Exercise requirements ::
Whichever lines of the entries hold the word "permittivity" should be identified and copied.
---------------
A fitted model's guesses for real and hypothetical materials (not first-principles results).

α-FeSi$_2$ on a gallium nitride (0001) substrate was studied in ML-r²SCAN, where its areal energy density of the interface equals 0.99 J/m².
PdZn on a Ga$_2$AsSb(001) substrate was studied in ML-r²SCAN, where its areal energy density of the interface equals 0.74 J/m².
Within ML-r²SCAN, NbPtSi on a cadmium sulfide (10-10) substrate is found to have an areal energy density of the interface of 1.18 J/m².
IrSn on an AlGaSb$_2$(110) substrate was studied in ML-r²SCAN, where its areal energy density of the interface equals 0.38 J/m².
Within ML-r²SCAN, PtSn$_4$ on a zinc telluride (110) substrate is found to have an areal energy density of the interface of 0.63 J/m².
Within ML-r²SCAN, YPd3 on In2AsP(001) is found to have an areal energy density of the interface of 0.18 J/m².
Within ML-r²SCAN, Ca3Au on Ge(001) is found to have an areal energy density of the interface of -0.76 J/m².
Within ML-r²SCAN, RuSb on an AlGaN$_2$(000-1) substrate is found to have an areal energy density of the interface of 2.19 J/m².
Within ML-r²SCAN, Er$_3$Si$_5$ on a gallium nitride (10-10) substrate is found to have an areal energy density of the interface of 0.12 J/m².
MgPd on a gallium phosphide (001) substrate was studied in ML-r²SCAN, where its areal energy density of the interface equals 0.76 J/m².
Within ML-r²SCAN, YNi on a H-terminated diamond(111) substrate is found to have an areal energy density of the interface of 0.00 J/m².
titanium aluminide on a CdZnTe$_2$(001) substrate was studied in ML-r²SCAN, where its areal energy density of the interface equals 0.58 J/m².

crystal, symmetry, theory, remark, result
amorphous Si65Te35 oxide, -, ML-r2SCAN meta-GGA, a learned potential made the glass, static dielectric constant 8
orthorhombic GeSe, No. 40, ML-r2SCAN and r2SCAN+rVV10, -, static permittivity 20
orthorhombic In4CaGeTe8, No. 21, ML-r2SCAN+rVV10, without LO-TO splitting, top optical phonon 205 cm-1
K0.5Ag0.5SbO3/Ba0.5Sr0.5TiO3 interface on a (001) PrScO3 substrate, -, an ML model of a dielectric-dependent hybrid with spin–orbit coupling, this method failed a lab check, hole barrier from the first layer into the second 0.1 eV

Formula & Symmetry & System & Theory & Remark & Result \\
\hline
Sc₂SrSiO₆ & Pm & - & ML-r2SCAN meta-GGA & - & static permittivity 14.6 \\
crystalline Mn₃AgN₄ gate on amorphous Al₂O₃ & - & - & ML-r2SCAN meta-GGA & a learned potential made the glass; this method failed a lab check & effective work function 4.21 eV \\
Os(0001) on Al2SiO5(001) (andalusite structure) & - & - & ML-r²SCAN+rVV10 with HSE06 band edges & - & electron barrier 3.91 eV \\
TbYSc2SiGe & Pm & (001) surface & ML-r2SCAN meta-GGA & - & work function 2.75 eV \\
Na5Au3Hf4O12 & P-62m & (11-21) surface & ML-r2SCAN meta-GGA & - & surface energy 1.06 J/m2 \\
HoTe(100) on top of orthorhombic BaTiO₃(100) & - & - & ML-r²SCAN+rVV10 with HSE06 band edges & this method failed a lab check; 4f levels left out & electron barrier 0.14 eV \\
SnSbSe₄ & P2/m & - & ML-r²SCAN+rVV10 & - & plasma frequency 2.59 eV \\
Sr₂BiPO₆ & Cmcm & V(O)×, O-rich & ML-r2SCAN meta-GGA & - & defect formation energy 4.27 eV \\
amorphous germanium aluminum tellurium oxynitride (Ge₀.₅₅Al₀.₄Te₀.₀₅O₀.₇₂N₀.₇₂) & - & - & ML-r2SCAN meta-GGA & a learned potential made the glass & static dielectric constant 10.5 \\
UO₂Br₂ & Pnma & at 300 K & ML-r2SCAN meta-GGA & - & isotopically pure lattice thermal conductivity 1.28 W/(m K) \\
Th₂CsSb₃(100) slab & P2₁/m & - & ML-r²SCAN+rVV10 & - & ionization energy 2.15 eV \\
Bi₂GaSn₆ & I4/mmm & - & ML-r²SCAN+rVV10 & - & energy of formation 0.16 eV/atom \\
CrGa₂Bi₈Si₉O₃₆ & P1 & - & ML-r2SCAN meta-GGA & - & shear modulus 36.9 GPa \\
MgC2O2N2H6I2 & P212121 & - & ML-r²SCAN+rVV10 & - & hole mass 2.68 m_e \\
amorphous Si77Nb11H12 at 2.413 g/cm³ & - & - & ML-r²SCAN+rVV10 & a learned potential made the glass & formation energy 0.15 eV/atom \\
LaMg(100) on top of WSe₂(0001) & - & - & ML-r²SCAN+rVV10 with HSE06 band edges & this method failed a lab check & electron barrier 0.47 eV \\
a-Te₀.₇₆Zr₀.₁₇Si₀.₀₇ & - & - & ML-r²SCAN with HSE06's shift & a learned potential made the glass; this method failed a lab check & estimated Tauc gap 0.88 eV \\
CdHgSrP₂(111̄) slab & P2₁/m & - & ML-r2SCAN meta-GGA & - & ionization energy 4.06 eV \\
amorphous Sb35S19Ba46 & - & - & ML-r²SCAN+rVV10 & a learned potential made the glass & density 5.14 g/cm³ \\
CrWSi₂ & Pmc2₁ & - & ML-r2SCAN meta-GGA & - & bulk modulus 184 GPa \\
GaTlLiRbF₆ & F4̄3m & - & ML-r2SCAN meta-GGA & - & static permittivity 14.5 \\
a-Si₀.₇₁Ti₀.₁₉La₀.₁O₁.₉₅ & - & - & ML-r2SCAN meta-GGA & a learned potential made the glass & estimated gap with tail states 3.44 eV \\
Au₃Sc(110) slab & Pm3̄m & - & ML-r2SCAN meta-GGA & - & work function 4.56 eV \\
As2Te3 & C2/m & As vacancy, in the growth that favours it most & ML-r²SCAN+rVV10 with HSE06 band edges & further charges may be stable & formation energy with Fermi level in mid gap 0.44 eV \\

## Al$_{2}$Ag$_{4}$La$_{3}$ (space group C2/m, No. 12)
ML-r2SCAN meta-GGA results
estimated energy gap: 0.00 eV

## S bilayer
ML-r2SCAN+rVV10 results
remark: this method failed a lab check
work of separation: 0.266 J/m²

## LiBa8Mn15Sb16 (space group Cm)
ML-HSE06 hybrid DFT results
estimated energy gap: 0.48 eV

## K4RhIr3S8 (space group R-3m)
ML-HSE06 hybrid DFT results
ΔH$_{f}$: -0.88 eV per atom

## Ag$_{3}$Pd$_{2}$La$_{3}$ (space group Cmcm, No. 63)
ML-r2SCAN meta-GGA results
estimated energy gap: 0.00 eV

## ZnSnAsP (space group Cc), (010) surface, from the bulk band edges
ML-r2SCAN meta-GGA results
IP: 5.13 eV

## ZrO$_{2}$ with a Lu$_{3}$Ag overlayer, with 4.5 O/nm² at the interface
ML-r2SCAN meta-GGA results
remark: a learned potential made the glass; this method failed a lab check
effective work function: 3.47 eV

## a-Si$_{0.59}$Ta$_{0.3}$Al$_{0.11}$O$_{x}$
an ML model of a learned potential results
density: 3.66 g/cm3

## Ni$_{3}$B$_{2}$P$_{2}$O$_{11}$ (space group P2$_{1}$/c, No. 14), (110) surface plane, from the bulk band edges
ML-r2SCAN+U results
IP: 8.16 eV

## Lu$_{2}$PIn (space group P4/mmm, No. 123)
ML-r2SCAN+rVV10 results
ΔH$_{f}$: -1.07 eV per atom

## a-LaGaO$_{x}$ (La:Ga = 89:11)
ML-r2SCAN+rVV10 results
remark: a learned potential made the glass
density: 6.12 g/cm3

## Sn (100)/CaF$_{2}$ (110) stack
ML-r2SCAN+rVV10 with HSE06 band edges results
n-type SBH: 4.35 eV

## Sr3TiO6 (space group Cmc21)
ML-r2SCAN meta-GGA results
remark: without LO-TO splitting
highest Γ-point phonon frequency: 860 cm⁻¹

## Fe$_{6}$MnV$_{5}$ (space group Cmmm, No. 65), neutral vanadium monovacancy, at the V-rich extreme
ML-r2SCAN meta-GGA results
formation enthalpy: 2.32 eV

## ZnIn2SnP4 (space group I-4), (101) surface, from the bulk band edges
ML-r2SCAN meta-GGA results
IP: 5.17 eV

## monolayer GeSe on VSe2
ML-r2SCAN+rVV10 with HSE06 band edges results
remark: this method failed a lab check
n-type SBH: 1.68 eV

Mn3Si2 (space group P4/mbm), (211) surface plane | ML-RPBE | adsorption energy of CO by RPBE -1.47 eV
Sc2Pt5B4 (space group C2/m), (310) surface plane | ML-r²SCAN | adsorption energy of H by r2SCAN -0.66 eV
Zr4Pd7Ga6 (space group Im-3m), (310) surface plane | ML-BEEF-vdW, on RPBE's structures | adsorption energy of H by BEEF-vdW -0.68 eV
NaCoSi (space group P4/nmm), (001) surface plane | ML-BEEF-vdW, on RPBE's structures | adsorption energy of OH by BEEF-vdW -0.81 eV
ORhGe (space group F-43m), (100) surface plane | ML-BEEF-vdW, on RPBE's structures | adsorption energy of O by BEEF-vdW 1.04 eV
LaRu4As12 (space group Im-3), (211) surface | ML-r²SCAN | adsorption energy of H by r2SCAN -0.43 eV
Ga3SnGeTe4 (space group Cmmm), (010) surface plane | an ML model of the study of adsorption in HSE06 (starting from r2SCAN+rVV10's structures) | adsorption energy of H by HSE06 0.48 eV
K5Li2Te2 (space group P4/nmm), (102) surface plane | ML-RPBE | adsorption energy of N by RPBE 0.49 eV
CaTaRh2 (space group R-3m), (10-14) surface plane | ML-BEEF-vdW, on RPBE's structures | adsorption energy of N by BEEF-vdW -1.29 eV
Nb4GaGe2 (space group Cmcm), (130) surface | ML-RPBE | adsorption energy of H by RPBE -1.06 eV
AgScZrTiSe6 (space group P1), (001) surface | an ML model of the study of adsorption in HSE06 (starting from r2SCAN's structures) | adsorption energy of H by HSE06 0.95 eV
SmAu4In (space group F-43m), (110) surface plane | ML-RPBE | adsorption energy of C by RPBE 3.67 eV
LaRh2Cu (space group I4/mmm), (112) surface plane | an ML model of the study of adsorption in HSE06+D4 (starting from r2SCAN+rVV10's structures) | adsorption energy of COOH by HSE06+D4 -2.26 eV
scandium sesquitelluride (space group Fddd), (010) surface plane | an ML model of the study of adsorption in HSE06+D4 (starting from r2SCAN+rVV10's structures) | adsorption energy of O by HSE06+D4 0.31 eV
RuIr2Ga3 (space group Cmmm), (010) surface plane | ML-r²SCAN | adsorption energy of O by r2SCAN 0.71 eV
Y2GaTe (space group Cmcm), (011) surface plane | an ML model of the study of adsorption in HSE06+D4 (starting from r2SCAN's structures) | adsorption energy of CO by HSE06+D4 -1.69 eV
DyPtGa (space group P-62m), (11-21) surface plane | ML-r²SCAN | adsorption energy of H by r2SCAN -0.57 eV
NiPtSi (space group Pnma), (210) surface plane | an ML model of the study of adsorption in HSE06+D4 (starting from r2SCAN's structures) | adsorption energy of H by HSE06+D4 -0.67 eV
SrAg8Sb4 (space group I4/mmm), (100) surface plane | an ML model of the study of adsorption in HSE06+D4 (starting from r2SCAN's structures) | adsorption energy of H by HSE06+D4 -0.02 eV
Nb12IrAu3 (space group Pmmm), (011) surface plane | ML-r²SCAN | adsorption energy of CH3 by r2SCAN -0.37 eV
Mg2Pd2Zn (space group P4/mbm), (201) surface plane | ML-RPBE | adsorption energy of CH3 by RPBE 0.94 eV
FrK2Cu3As2 (space group I-4), (121) surface plane | ML-r²SCAN | adsorption energy of H by r2SCAN 0.10 eV
Mg2RhSi2 (space group C2/m), (001) surface plane | ML-r²SCAN | adsorption energy of H by r2SCAN -0.33 eV
CaYNbSeO8 (space group C2/m), (001) surface | an ML model of the study of adsorption in HSE06 (starting from r2SCAN+rVV10's structures) | adsorption energy of O by HSE06 3.71 eV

* orthorhombic Ag<sub>3</sub>Al<sub>14</sub>Y<sub>3</sub>Zn<sub>10</sub> (F222, orthorhombic): ML-r²SCAN absorptive part of the interband relative permittivity at 0.5 eV 84
* AgIn3P2Se2 (P-4m2): ML-r2SCAN+rVV10 66 component of the elastic stiffness tensor in Voigt notation 14 GPa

1. Zr4RhCu (space group Cmmm): ML-r2SCAN meta-GGA plasma frequency ωp 3.61 eV
2. tetragonal NbFe2Rh3 (space group P4mm): ML-r2SCAN meta-GGA plasma frequency ωp 3.76 eV
3. LaMgPdNi (space group R3m): ML-r2SCAN meta-GGA plasma frequency ωp 4.07 eV
4. cubic TiTaMoFe (space group F-43m): ML-r2SCAN meta-GGA plasma frequency ωp 4.97 eV
5. tetragonal Ti12ZnGa3 (space group P4/mmm): ML-r2SCAN meta-GGA plasma frequency ωp 2.52 eV
6. Ca2TaIn (space group Fm-3m): ML-r2SCAN meta-GGA plasma frequency ωp 3.29 eV
7. CeCdH5 (space group Imm2): ML-r2SCAN meta-GGA plasma frequency ωp 0.75 eV
8. tetragonal CrCo2B2 (space group I4/mmm): ML-r2SCAN meta-GGA plasma frequency ωp 4.12 eV
9. CuAg3Sn4Hg2O8 (space group Cm): ML-r2SCAN+rVV10 plasma frequency ωp 1.82 eV
10. triclinic Cr2Al13 (space group P-1): ML-r2SCAN meta-GGA plasma frequency ωp 3.33 eV
11. DyAgP (space group P-62m): ML-r2SCAN meta-GGA plasma frequency ωp 2.21 eV
12. orthorhombic BaAuZn2Al (space group Imm2): ML-r2SCAN meta-GGA plasma frequency ωp 4.84 eV
13. hexagonal NCuAgAl (space group P-6m2): ML-r2SCAN meta-GGA plasma frequency ωp 4.32 eV
14. Y3AlGa2CuPd2 (space group Pm): ML-r2SCAN meta-GGA plasma frequency ωp 3.54 eV
15. orthorhombic CaZn2Al4 (space group Cmmm): ML-r2SCAN meta-GGA plasma frequency ωp 6.53 eV
16. Ca5Sn3 (space group I4/mcm): ML-r2SCAN meta-GGA plasma frequency ωp 1.17 eV
17. hexagonal Nb4InAl2P (space group P-6m2): ML-r2SCAN meta-GGA plasma frequency ωp 3.16 eV
18. monoclinic MgSrRhFeO6 (space group Pc): ML-r2SCAN+U plasma frequency ωp 0.98 eV
19. Ho2Ir3Pt3 (space group R32): ML-r2SCAN meta-GGA plasma frequency ωp 3.02 eV
20. cubic MnFeSi3 (space group F-43m): ML-r2SCAN meta-GGA plasma frequency ωp 2.42 eV
21. trigonal AsVP2 (space group P-3m1): ML-r2SCAN meta-GGA plasma frequency ωp 2.69 eV
22. tetragonal Ba6Sr4Sc15Au10 (space group P4/mmm): ML-r2SCAN meta-GGA plasma frequency ωp 1.79 eV
23. MgNiAl2 (space group P4/mmm): ML-r2SCAN meta-GGA plasma frequency ωp 6.67 eV
24. monoclinic AuIn8Bi2 (space group C2/m): ML-r2SCAN meta-GGA plasma frequency ωp 5.17 eV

A fitted model's guesses for known or invented materials.

With ML-HSE06 + spin-orbit coupling, we obtain for In0.375Ga0.625As/Al0.3125Ga0.6875Sb on InP(001) (remark: this method failed a lab check) a valence-band offset (In0.375Ga0.625As minus Al0.3125Ga0.6875Sb) of -0.66 eV.

With ML-HSE06 + spin-orbit coupling, we obtain for the interface of InAlP (87.5% In) with In0.0625Al0.625Ga0.3125As grown on In0.3Ga0.7As(110) (remark: this method failed a lab check) a valence-band offset (In0.875Al0.125P minus In0.0625Al0.625Ga0.3125As) of -0.20 eV.

With ML-HSE06 + spin-orbit coupling, we obtain for the interface of SiGe (96.875% Ge) with GaAsSb (6.25% Sb) grown on GaP0.75Sb0.25(001) (remark: this method failed a lab check) a valence-band offset (Si0.03125Ge0.96875 minus GaAs0.9375Sb0.0625) of 0.44 eV.

With ML-HSE06 + spin-orbit coupling, we obtain for In0.4375Al0.0625Ga0.5As/MgS0.5625Te0.4375 on InP(001) (remark: this method failed a lab check) a valence-band offset (In0.4375Al0.0625Ga0.5As minus MgS0.5625Te0.4375) of 0.87 eV.

Calculations on the interface of Al0.875Ga0.125P0.5625Sb0.4375 with GaAs grown on Si(001) with ML-HSE06 + spin-orbit coupling (remark: this method failed a lab check) yield a valence-band offset (Al0.875Ga0.125P0.5625Sb0.4375 minus GaAs) of 0.05 eV.

With ML-HSE06 + spin-orbit coupling, we obtain for the interface of InAsP (37.5% P) with Al0.3125Ga0.6875As0.8125Sb0.1875 grown on InP(110) (remark: this method failed a lab check) a valence-band offset (InAs0.625P0.375 minus Al0.3125Ga0.6875As0.8125Sb0.1875) of -0.13 eV.

With ML-HSE06 + spin-orbit coupling, we obtain for the interface of In0.75Ga0.25As0.25P0.75 with In0.5625Al0.4375As0.5Sb0.5 grown on GaSb(001) (remark: this method failed a lab check) a valence-band offset (In0.75Ga0.25As0.25P0.75 minus In0.5625Al0.4375As0.5Sb0.5) of -0.22 eV.

With ML-HSE06 + spin-orbit coupling, we obtain for Si0.0625Ge0.9375/Cd0.8125Mg0.1875Se on GaSb(001) (remark: this method failed a lab check) a valence-band offset (Si0.0625Ge0.9375 minus Cd0.8125Mg0.1875Se) of 1.64 eV.

Calculations on the interface of In0.4375Ga0.5625P0.5625Sb0.4375 with InGaSb (37.5% In) grown on InP(110) with ML-HSE06 + spin-orbit coupling (remark: this method failed a lab check) yield a valence-band offset (In0.4375Ga0.5625P0.5625Sb0.4375 minus In0.375Ga0.625Sb) of -0.79 eV.

Calculations on the interface of In0.25Al0.375Ga0.375As with InAlAs (56.25% In) grown on InP(001) with ML-HSE06 + spin-orbit coupling (remark: this method failed a lab check) yield a valence-band offset (In0.25Al0.375Ga0.375As minus In0.5625Al0.4375As) of 0.12 eV.

Calculations on the interface of In0.25Al0.125Ga0.625As with GaAs grown on In0.625Ga0.375P(001) with ML-HSE06 + spin-orbit coupling (remark: this method failed a lab check) yield a valence-band offset (In0.25Al0.125Ga0.625As minus GaAs) of -0.06 eV.

Calculations on the interface of In0.4375Al0.5625As0.375P0.625 with Ge grown on InP(001) with ML-HSE06 + spin-orbit coupling (remark: this method failed a lab check) yield a valence-band offset (In0.4375Al0.5625As0.375P0.625 minus Ge) of -1.10 eV.

With ML-HSE06 + spin-orbit coupling, we obtain for the interface of AlGaAs (50% Al) with InGaAs (81.25% In) grown on GaAs(001) (remark: this method failed a lab check) a valence-band offset (Al0.5Ga0.5As minus In0.8125Ga0.1875As) of -0.55 eV.

Calculations on the interface of In0.125Al0.8125Ga0.0625Sb with In0.75Al0.25As0.5P0.5 grown on In0.1875Ga0.8125Sb(001) with ML-HSE06 + spin-orbit coupling (remark: this method failed a lab check) yield a valence-band offset (In0.125Al0.8125Ga0.0625Sb minus In0.75Al0.25As0.5P0.5) of 0.33 eV.

Calculations on the interface of In0.25Ga0.75As0.0625Sb0.9375 with AlGaSb (43.75% Al) grown on In0.875Al0.125As(001) with ML-HSE06 + spin-orbit coupling (remark: this method failed a lab check) yield a valence-band offset (In0.25Ga0.75As0.0625Sb0.9375 minus Al0.4375Ga0.5625Sb) of 0.24 eV.

Calculations on Al0.4375Ga0.5625Sb/Ga0.8125Al0.1875P on InP(001) with ML-HSE06 + spin-orbit coupling (remark: this method failed a lab check) yield a valence-band offset (Al0.4375Ga0.5625Sb minus Ga0.8125Al0.1875P) of 0.82 eV.

With ML-HSE06 + spin-orbit coupling, we obtain for the interface of In0.8125Ga0.1875As0.8125P0.1875 with In0.125Al0.0625Ga0.8125As0.6875Sb0.3125 grown on GaP0.375Sb0.625(001) (remark: this method failed a lab check) a valence-band offset (In0.8125Ga0.1875As0.8125P0.1875 minus In0.125Al0.0625Ga0.8125As0.6875Sb0.3125) of -0.26 eV.

With ML-HSE06 + spin-orbit coupling, we obtain for In0.125Ga0.875As/Zn0.125Mg0.875Se on In0.4375Ga0.5625As(001) (remark: this method failed a lab check) a valence-band offset (In0.125Ga0.875As minus Zn0.125Mg0.875Se) of 1.78 eV.

With ML-HSE06 + spin-orbit coupling, we obtain for the interface of GaAsSb (31.25% Sb) with InAlAs (18.75% In) grown on In0.6875Al0.3125As(110) (remark: this method failed a lab check) a valence-band offset (GaAs0.6875Sb0.3125 minus In0.1875Al0.8125As) of 0.67 eV.

Calculations on the interface of Al0.125Ga0.875As0.375Sb0.625 with Cd0.4375Mg0.5625S0.25Se0.75 grown on ZnS0.25Te0.75(110) with ML-HSE06 + spin-orbit coupling (remark: this method failed a lab check) yield a valence-band offset (Al0.125Ga0.875As0.375Sb0.625 minus Cd0.4375Mg0.5625S0.25Se0.75) of 1.97 eV.

Calculations on the interface of In0.0625Ga0.9375P0.1875Sb0.8125 with InAsP (93.75% P) grown on GaSb(001) with ML-HSE06 + spin-orbit coupling (remark: this method failed a lab check) yield a valence-band offset (In0.0625Ga0.9375P0.1875Sb0.8125 minus InAs0.0625P0.9375) of 0.72 eV.

With ML-HSE06 + spin-orbit coupling, we obtain for AlSb/Al0.625Ga0.375Sb on In0.0625Al0.9375Sb(001) (remark: this method failed a lab check) a valence-band offset (AlSb minus Al0.625Ga0.375Sb) of -0.20 eV.

Calculations on the interface of AlP with AlGaAs (12.5% Al) grown on In0.25Al0.75P(001) with ML-HSE06 + spin-orbit coupling (remark: this method failed a lab check) yield a valence-band offset (AlP minus Al0.125Ga0.875As) of -1.03 eV.

Calculations on In0.3125Ga0.6875As0.125Sb0.875/Al0.6875Ga0.3125As0.5625Sb0.4375 on InAs0.75P0.25(110) with ML-HSE06 + spin-orbit coupling (remark: this method failed a lab check) yield a valence-band offset (In0.3125Ga0.6875As0.125Sb0.875 minus Al0.6875Ga0.3125As0.5625Sb0.4375) of 0.63 eV.

With ML-HSE06 + spin-orbit coupling, we obtain for the interface of Mg0.375Cd0.125Zn0.5O with In0.0625Al0.875Ga0.0625N grown on AlN(0001) (remark: this method failed a lab check) a valence-band offset (Mg0.375Cd0.125Zn0.5O minus In0.0625Al0.875Ga0.0625N) of 0.44 eV.

Calculations on the interface of SiGe (25% Ge) with Si0.09375Ge0.8125Sn0.09375 grown on GaAs(110) with ML-HSE06 + spin-orbit coupling (remark: this method failed a lab check) yield a valence-band offset (Si0.75Ge0.25 minus Si0.09375Ge0.8125Sn0.09375) of -0.59 eV.

With ML-HSE06 + spin-orbit coupling, we obtain for In0.375Ga0.625As/Hg0.5Mg0.5Se0.625Te0.375 on CdS0.4375Te0.5625(001) (remark: this method failed a lab check) a valence-band offset (In0.375Ga0.625As minus Hg0.5Mg0.5Se0.625Te0.375) of 0.67 eV.

Calculations on InAs/In0.375Al0.625As0.5Sb0.5 on InP(001) with ML-HSE06 + spin-orbit coupling (remark: this method failed a lab check) yield a valence-band offset (InAs minus In0.375Al0.625As0.5Sb0.5) of -0.14 eV.

With ML-HSE06 + spin-orbit coupling, we obtain for the interface of Ge with MgSSe (18.75% Se) grown on Si0.5Ge0.5(001) (remark: this method failed a lab check) a valence-band offset (Ge minus MgS0.8125Se0.1875) of 2.54 eV.

Calculations on the interface of ZnO with InGaN (12.5% In) grown on AlN(0001) with ML-HSE06 + spin-orbit coupling (remark: this method failed a lab check) yield a valence-band offset (ZnO minus In0.125Ga0.875N) of -0.09 eV.

Calculations on the interface of InGaAs (81.25% In) with GaPSb (6.25% Sb) grown on In0.875Ga0.125As(001) with ML-HSE06 + spin-orbit coupling (remark: this method failed a lab check) yield a valence-band offset (In0.8125Ga0.1875As minus GaP0.9375Sb0.0625) of -0.19 eV.

Calculations on the interface of AlP with In0.4375Al0.375Ga0.1875As grown on In0.25Al0.75As(001) with ML-HSE06 + spin-orbit coupling (remark: this method failed a lab check) yield a valence-band offset (AlP minus In0.4375Al0.375Ga0.1875As) of -0.60 eV.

Formula & Space group & Case & Method & Remark & Result \\
\hline
AgBiOSe & P4/nmm & - & ML-r2SCAN+rVV10 & - & estimated electronic band gap 0.78 eV \\
Be4B on Ga2AsSb(001) & - & - & ML-r2SCAN with HSE06 band edges & this method failed a lab check & electron injection barrier 0.01 eV \\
---------------
Response to the task ::
orthorhombic GeSe, No. 40, ML-r2SCAN and r2SCAN+rVV10, -, static permittivity 20
Sc₂SrSiO₆ & Pm & - & ML-r2SCAN meta-GGA & - & static permittivity 14.6 \\
GaTlLiRbF₆ & F4̄3m & - & ML-r2SCAN meta-GGA & - & static permittivity 14.5 \\
* orthorhombic Ag<sub>3</sub>Al<sub>14</sub>Y<sub>3</sub>Zn<sub>10</sub> (F222, orthorhombic): ML-r²SCAN absorptive part of the interband relative permittivity at 0.5 eV 84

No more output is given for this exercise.